* _Your goal_
Each line of the listing should be reproduced exactly.

* _Data extract_
DFT results

Pd5Au7 (P2/m) / r2SCAN meta-GGA / E_f -0.11 eV per atom
magnesium cadmium zinc telluride (Mg3CdZn2Te6) (Cm) / r²SCAN+rVV10 / incompressibility 43 GPa
Sc3B3N (C2/m) / DFT (PBEsol) / modulus of rigidity 157 GPa / elastic modulus (E) 362 GPa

* _Solved problem_
DFT results

Pd5Au7 (P2/m) / r2SCAN meta-GGA / E_f -0.11 eV per atom
magnesium cadmium zinc telluride (Mg3CdZn2Te6) (Cm) / r²SCAN+rVV10 / incompressibility 43 GPa
Sc3B3N (C2/m) / DFT (PBEsol) / modulus of rigidity 157 GPa / elastic modulus (E) 362 GPa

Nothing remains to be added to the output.